### WHAT THE EXERCISE ASKS
Look through the lines below; wherever the word "number" appears, copy that line.

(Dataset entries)

Calculated properties

amorphous Hf0.53Sr0.47O1.53; r2SCAN+rVV10 (remark: a learned potential made the glass); volumetric mass density: 6.837 g/cm³; modulus of elasticity in tension: 83.5 GPa; mean coordination of the cations: 6.13; mean bond distance: 2.321 Å; formation energy relative to the pure elements: -3.52 eV per atom
amorphous Zn0.51In0.39Si0.1O1.295; r2SCAN+rVV10 (remark: a learned potential made the glass); volumetric mass density: 5.898 g/cm³; modulus of elasticity in tension: 103 GPa; mean coordination of the cations: 4.78; mean bond distance: 2.039 Å; formation energy relative to the pure elements: -1.83 eV per atom
amorphous Co70B21C9; DFT (r2SCAN) (remark: a learned potential made the glass); volumetric mass density: 8.086 g/cm³; mean coordination number: 11.6; mean bond distance: 2.340 Å; formation energy relative to the pure elements: 0.108 eV per atom
amorphous Si0.54Ca0.46O1.54; r2SCAN+rVV10 (remark: a learned potential made the glass); volumetric mass density: 2.786 g/cm³; modulus of elasticity in tension: 73.4 GPa; mean coordination of the cations: 5.00; mean bond distance: 2.060 Å; formation energy relative to the pure elements: -3.20 eV per atom
amorphous Sb41As27Te32; r2SCAN+rVV10 (remark: a learned potential made the glass); volumetric mass density: 5.820 g/cm³; modulus of elasticity in tension: 26.3 GPa; mean coordination number: 2.81; mean bond distance: 2.781 Å; formation energy relative to the pure elements: 0.0733 eV per atom
amorphous Si0.75Al0.19B0.06OxNy (N/(N+O) = 0.65); r2SCAN+rVV10 (remark: a learned potential made the glass); volumetric mass density: 2.945 g/cm³; modulus of elasticity in tension: 192 GPa; mean coordination of the cations: 4.02; mean bond distance: 1.729 Å; formation energy relative to the pure elements: -1.67 eV per atom
amorphous Si0.62Ba0.38OxNy (N/(N+O) = 0.36); r2SCAN+rVV10 (remark: a learned potential made the glass); volumetric mass density: 4.064 g/cm³; modulus of elasticity in tension: 71.2 GPa; mean coordination of the cations: 5.26; mean bond distance: 2.303 Å; formation energy relative to the pure elements: -2.43 eV per atom
amorphous Sb20Se32Si13Te35; r2SCAN+rVV10 (remark: a learned potential made the glass); volumetric mass density: 4.877 g/cm³; modulus of elasticity in tension: 17.4 GPa; mean coordination number: 2.53; mean bond distance: 2.608 Å; formation energy relative to the pure elements: -0.146 eV per atom
amorphous Si60Al40 oxide; r2SCAN+rVV10 (remark: a learned potential made the glass); volumetric mass density: 2.418 g/cm³; modulus of elasticity in tension: 77.6 GPa; mean coordination of the cations: 4.08; mean bond distance: 1.687 Å; formation energy relative to the pure elements: -3.01 eV per atom
amorphous As27Ge5Se26.4Si13Te28.6; a learned potential; volumetric mass density: 4.328 g/cm³; total atom concentration: 30.71 atoms/nm³; mean coordination number: 2.658
amorphous Cu32Ni26P14Zr28; DFT (r2SCAN) (remark: a learned potential made the glass); volumetric mass density: 7.492 g/cm³; mean coordination number: 11.4; mean bond distance: 2.700 Å; formation energy relative to the pure elements: -0.451 eV per atom
amorphous La0.49Al0.23Zr0.16Sc0.12O1.58; r2SCAN+rVV10 (remark: a learned potential made the glass); volumetric mass density: 5.383 g/cm³; modulus of elasticity in tension: 102 GPa; mean coordination of the cations: 6.08; mean bond distance: 2.274 Å; formation energy relative to the pure elements: -3.63 eV per atom
amorphous Al0.54Si0.38B0.08O1.69; r2SCAN+rVV10 (remark: a learned potential made the glass); volumetric mass density: 2.635 g/cm³; modulus of elasticity in tension: 93.2 GPa; mean coordination of the cations: 4.18; mean bond distance: 1.714 Å; formation energy relative to the pure elements: -3.02 eV per atom
amorphous Zr69Hf31 oxynitride with 18% N; r2SCAN+rVV10 (remark: a learned potential made the glass); volumetric mass density: 6.863 g/cm³; modulus of elasticity in tension: 157 GPa; mean coordination of the cations: 6.35; mean bond distance: 2.141 Å; formation energy relative to the pure elements: -3.29 eV per atom
amorphous Ge5Se64Si21Te10; r2SCAN+rVV10 (remark: a learned potential made the glass); volumetric mass density: 3.815 g/cm³; modulus of elasticity in tension: 12.5 GPa; mean coordination number: 2.53; mean bond distance: 2.351 Å; formation energy relative to the pure elements: -0.273 eV per atom
amorphous Al0.43Ca0.25Si0.25B0.07O1.5; r2SCAN+rVV10 (remark: a learned potential made the glass); volumetric mass density: 2.733 g/cm³; modulus of elasticity in tension: 84.8 GPa; mean coordination of the cations: 4.58; mean bond distance: 1.942 Å; formation energy relative to the pure elements: -3.16 eV per atom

### EXERCISE RESULT
amorphous Co70B21C9; DFT (r2SCAN) (remark: a learned potential made the glass); volumetric mass density: 8.086 g/cm³; mean coordination number: 11.6; mean bond distance: 2.340 Å; formation energy relative to the pure elements: 0.108 eV per atom
amorphous Sb41As27Te32; r2SCAN+rVV10 (remark: a learned potential made the glass); volumetric mass density: 5.820 g/cm³; modulus of elasticity in tension: 26.3 GPa; mean coordination number: 2.81; mean bond distance: 2.781 Å; formation energy relative to the pure elements: 0.0733 eV per atom
amorphous Sb20Se32Si13Te35; r2SCAN+rVV10 (remark: a learned potential made the glass); volumetric mass density: 4.877 g/cm³; modulus of elasticity in tension: 17.4 GPa; mean coordination number: 2.53; mean bond distance: 2.608 Å; formation energy relative to the pure elements: -0.146 eV per atom
amorphous As27Ge5Se26.4Si13Te28.6; a learned potential; volumetric mass density: 4.328 g/cm³; total atom concentration: 30.71 atoms/nm³; mean coordination number: 2.658
amorphous Cu32Ni26P14Zr28; DFT (r2SCAN) (remark: a learned potential made the glass); volumetric mass density: 7.492 g/cm³; mean coordination number: 11.4; mean bond distance: 2.700 Å; formation energy relative to the pure elements: -0.451 eV per atom
amorphous Ge5Se64Si21Te10; r2SCAN+rVV10 (remark: a learned potential made the glass); volumetric mass density: 3.815 g/cm³; modulus of elasticity in tension: 12.5 GPa; mean coordination number: 2.53; mean bond distance: 2.351 Å; formation energy relative to the pure elements: -0.273 eV per atom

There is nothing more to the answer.